■ Your task: In the entries below, find the lines with the word "angle" and copy them.
+++ Data supplied +++
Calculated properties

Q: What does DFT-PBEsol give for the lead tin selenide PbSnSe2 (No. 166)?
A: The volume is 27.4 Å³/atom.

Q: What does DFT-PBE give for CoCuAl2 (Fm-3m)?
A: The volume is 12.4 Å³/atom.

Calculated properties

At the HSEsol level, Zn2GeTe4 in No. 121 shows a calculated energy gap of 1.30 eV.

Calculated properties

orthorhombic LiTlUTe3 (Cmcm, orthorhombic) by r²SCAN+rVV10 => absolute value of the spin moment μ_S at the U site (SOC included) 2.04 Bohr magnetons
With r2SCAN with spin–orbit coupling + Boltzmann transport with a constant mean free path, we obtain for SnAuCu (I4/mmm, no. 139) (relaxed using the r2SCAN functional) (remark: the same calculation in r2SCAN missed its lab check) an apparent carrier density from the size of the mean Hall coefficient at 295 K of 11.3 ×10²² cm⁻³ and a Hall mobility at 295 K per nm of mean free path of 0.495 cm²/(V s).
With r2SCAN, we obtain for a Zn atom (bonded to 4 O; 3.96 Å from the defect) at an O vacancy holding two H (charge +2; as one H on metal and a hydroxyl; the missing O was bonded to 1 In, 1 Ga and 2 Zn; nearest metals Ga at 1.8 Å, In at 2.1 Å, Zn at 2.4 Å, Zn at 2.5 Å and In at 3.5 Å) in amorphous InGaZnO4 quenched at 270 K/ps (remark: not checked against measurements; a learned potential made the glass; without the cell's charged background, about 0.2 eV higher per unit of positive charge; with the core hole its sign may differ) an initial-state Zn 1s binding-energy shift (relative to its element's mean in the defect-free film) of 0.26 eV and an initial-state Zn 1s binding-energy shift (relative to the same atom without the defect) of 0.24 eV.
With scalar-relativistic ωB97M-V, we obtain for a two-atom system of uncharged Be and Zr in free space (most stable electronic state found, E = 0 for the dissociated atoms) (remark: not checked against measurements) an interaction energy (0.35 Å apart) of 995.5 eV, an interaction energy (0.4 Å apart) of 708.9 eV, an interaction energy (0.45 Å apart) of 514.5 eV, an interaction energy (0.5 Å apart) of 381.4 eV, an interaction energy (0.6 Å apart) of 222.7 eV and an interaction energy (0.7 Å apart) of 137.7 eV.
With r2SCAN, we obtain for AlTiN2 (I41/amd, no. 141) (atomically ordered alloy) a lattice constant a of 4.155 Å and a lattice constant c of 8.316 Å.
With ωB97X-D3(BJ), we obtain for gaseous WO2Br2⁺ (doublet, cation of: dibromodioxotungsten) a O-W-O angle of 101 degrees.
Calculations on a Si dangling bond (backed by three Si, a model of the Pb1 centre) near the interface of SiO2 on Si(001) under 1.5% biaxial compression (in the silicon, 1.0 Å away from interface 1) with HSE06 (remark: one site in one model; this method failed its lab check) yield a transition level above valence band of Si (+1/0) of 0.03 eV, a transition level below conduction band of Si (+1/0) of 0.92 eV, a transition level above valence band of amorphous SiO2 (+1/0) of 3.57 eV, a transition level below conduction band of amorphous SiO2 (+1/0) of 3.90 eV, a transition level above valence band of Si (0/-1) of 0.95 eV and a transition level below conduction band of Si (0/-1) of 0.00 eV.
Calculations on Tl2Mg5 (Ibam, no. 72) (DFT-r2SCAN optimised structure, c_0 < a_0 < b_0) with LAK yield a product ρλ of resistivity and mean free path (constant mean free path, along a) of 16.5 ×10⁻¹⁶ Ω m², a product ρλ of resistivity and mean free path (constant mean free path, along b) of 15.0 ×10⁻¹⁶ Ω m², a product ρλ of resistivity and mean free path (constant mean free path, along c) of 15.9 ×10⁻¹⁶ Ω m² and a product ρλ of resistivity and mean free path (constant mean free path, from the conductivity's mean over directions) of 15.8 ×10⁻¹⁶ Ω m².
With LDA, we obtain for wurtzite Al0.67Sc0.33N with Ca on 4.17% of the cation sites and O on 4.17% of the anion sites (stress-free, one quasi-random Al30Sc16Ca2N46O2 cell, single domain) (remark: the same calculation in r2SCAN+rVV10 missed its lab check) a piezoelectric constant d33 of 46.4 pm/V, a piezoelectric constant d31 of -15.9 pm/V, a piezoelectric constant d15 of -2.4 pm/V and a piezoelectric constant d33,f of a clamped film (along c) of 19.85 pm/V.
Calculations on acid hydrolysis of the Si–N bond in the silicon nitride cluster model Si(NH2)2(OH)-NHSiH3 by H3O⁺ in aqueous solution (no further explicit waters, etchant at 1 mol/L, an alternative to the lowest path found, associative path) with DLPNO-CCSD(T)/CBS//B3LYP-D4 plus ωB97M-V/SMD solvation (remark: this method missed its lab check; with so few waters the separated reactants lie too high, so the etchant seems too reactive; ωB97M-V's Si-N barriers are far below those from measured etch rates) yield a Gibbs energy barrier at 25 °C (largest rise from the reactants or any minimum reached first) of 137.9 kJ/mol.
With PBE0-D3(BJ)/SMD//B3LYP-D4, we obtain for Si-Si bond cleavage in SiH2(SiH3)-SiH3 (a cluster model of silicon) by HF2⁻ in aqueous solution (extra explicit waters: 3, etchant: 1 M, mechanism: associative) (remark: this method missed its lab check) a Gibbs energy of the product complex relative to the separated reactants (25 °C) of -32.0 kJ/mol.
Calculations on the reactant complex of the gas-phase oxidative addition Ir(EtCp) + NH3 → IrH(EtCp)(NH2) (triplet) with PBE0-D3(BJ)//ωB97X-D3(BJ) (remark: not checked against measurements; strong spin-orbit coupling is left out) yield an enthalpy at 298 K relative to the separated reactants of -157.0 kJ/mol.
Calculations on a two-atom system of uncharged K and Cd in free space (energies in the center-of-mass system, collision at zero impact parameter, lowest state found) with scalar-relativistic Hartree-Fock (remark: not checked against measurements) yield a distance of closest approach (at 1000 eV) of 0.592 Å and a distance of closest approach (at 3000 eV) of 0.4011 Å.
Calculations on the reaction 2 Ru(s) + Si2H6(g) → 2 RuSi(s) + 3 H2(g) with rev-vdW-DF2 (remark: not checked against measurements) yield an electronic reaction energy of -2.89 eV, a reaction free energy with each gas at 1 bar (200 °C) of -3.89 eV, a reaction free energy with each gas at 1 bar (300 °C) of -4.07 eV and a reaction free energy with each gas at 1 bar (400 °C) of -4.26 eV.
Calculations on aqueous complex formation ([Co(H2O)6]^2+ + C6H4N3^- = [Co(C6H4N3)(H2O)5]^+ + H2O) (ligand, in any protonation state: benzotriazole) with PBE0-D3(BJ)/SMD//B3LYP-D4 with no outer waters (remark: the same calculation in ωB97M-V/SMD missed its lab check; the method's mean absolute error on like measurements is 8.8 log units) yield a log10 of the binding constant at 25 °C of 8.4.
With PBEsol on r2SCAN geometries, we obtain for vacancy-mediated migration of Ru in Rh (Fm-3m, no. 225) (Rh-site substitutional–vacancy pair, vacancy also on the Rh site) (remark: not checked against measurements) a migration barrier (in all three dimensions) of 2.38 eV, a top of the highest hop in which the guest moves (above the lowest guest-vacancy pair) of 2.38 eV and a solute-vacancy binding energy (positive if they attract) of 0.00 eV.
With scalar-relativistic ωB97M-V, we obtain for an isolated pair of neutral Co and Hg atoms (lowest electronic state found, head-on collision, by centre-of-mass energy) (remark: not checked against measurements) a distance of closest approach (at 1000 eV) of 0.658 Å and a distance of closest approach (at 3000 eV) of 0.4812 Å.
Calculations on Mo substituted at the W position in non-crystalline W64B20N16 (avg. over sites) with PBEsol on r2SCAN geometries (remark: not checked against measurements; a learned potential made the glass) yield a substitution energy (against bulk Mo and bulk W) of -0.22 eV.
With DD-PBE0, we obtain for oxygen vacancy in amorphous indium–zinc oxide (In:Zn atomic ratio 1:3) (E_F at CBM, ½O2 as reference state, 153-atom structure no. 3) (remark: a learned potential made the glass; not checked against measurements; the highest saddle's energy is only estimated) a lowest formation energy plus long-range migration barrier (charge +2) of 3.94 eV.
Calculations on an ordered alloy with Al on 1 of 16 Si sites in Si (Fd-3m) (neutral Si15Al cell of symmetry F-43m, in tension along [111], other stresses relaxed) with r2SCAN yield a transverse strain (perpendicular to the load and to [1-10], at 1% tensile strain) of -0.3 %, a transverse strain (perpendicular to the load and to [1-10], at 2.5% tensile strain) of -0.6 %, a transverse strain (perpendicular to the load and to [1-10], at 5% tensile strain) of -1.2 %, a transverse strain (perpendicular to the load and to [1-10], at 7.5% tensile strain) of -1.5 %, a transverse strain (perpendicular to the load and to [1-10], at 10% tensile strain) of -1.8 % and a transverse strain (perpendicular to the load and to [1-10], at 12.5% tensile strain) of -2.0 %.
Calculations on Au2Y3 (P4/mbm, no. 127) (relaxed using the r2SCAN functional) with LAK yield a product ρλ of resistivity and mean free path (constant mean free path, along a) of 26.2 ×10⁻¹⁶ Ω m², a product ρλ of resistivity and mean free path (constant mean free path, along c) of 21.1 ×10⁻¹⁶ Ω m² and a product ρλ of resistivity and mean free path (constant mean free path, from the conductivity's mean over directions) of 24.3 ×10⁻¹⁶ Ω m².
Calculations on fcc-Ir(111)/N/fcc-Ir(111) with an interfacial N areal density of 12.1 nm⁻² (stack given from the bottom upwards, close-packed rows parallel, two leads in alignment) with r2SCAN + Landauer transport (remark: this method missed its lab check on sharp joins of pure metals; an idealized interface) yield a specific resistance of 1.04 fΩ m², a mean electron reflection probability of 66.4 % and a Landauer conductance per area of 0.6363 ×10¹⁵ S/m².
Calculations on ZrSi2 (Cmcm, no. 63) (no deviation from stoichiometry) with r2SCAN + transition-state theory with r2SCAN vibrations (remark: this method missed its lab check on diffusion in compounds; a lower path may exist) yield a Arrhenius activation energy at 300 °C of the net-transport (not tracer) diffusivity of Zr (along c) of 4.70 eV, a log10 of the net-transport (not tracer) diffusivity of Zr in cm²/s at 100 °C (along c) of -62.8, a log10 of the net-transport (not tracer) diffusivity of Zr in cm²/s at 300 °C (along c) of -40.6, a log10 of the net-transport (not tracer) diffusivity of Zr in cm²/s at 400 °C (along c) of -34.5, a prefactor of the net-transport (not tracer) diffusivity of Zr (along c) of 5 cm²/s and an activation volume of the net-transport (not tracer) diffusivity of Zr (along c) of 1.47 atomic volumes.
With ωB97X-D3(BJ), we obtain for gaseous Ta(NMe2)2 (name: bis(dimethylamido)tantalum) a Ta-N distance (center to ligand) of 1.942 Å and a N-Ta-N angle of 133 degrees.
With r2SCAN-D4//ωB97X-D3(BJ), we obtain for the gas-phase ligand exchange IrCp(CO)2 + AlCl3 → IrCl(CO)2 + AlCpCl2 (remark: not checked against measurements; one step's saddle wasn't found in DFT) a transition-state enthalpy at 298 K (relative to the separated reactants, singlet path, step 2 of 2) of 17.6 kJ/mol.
+++
■ The completed task:
With ωB97X-D3(BJ), we obtain for gaseous WO2Br2⁺ (doublet, cation of: dibromodioxotungsten) a O-W-O angle of 101 degrees.
With ωB97X-D3(BJ), we obtain for gaseous Ta(NMe2)2 (name: bis(dimethylamido)tantalum) a Ta-N distance (center to ligand) of 1.942 Å and a N-Ta-N angle of 133 degrees.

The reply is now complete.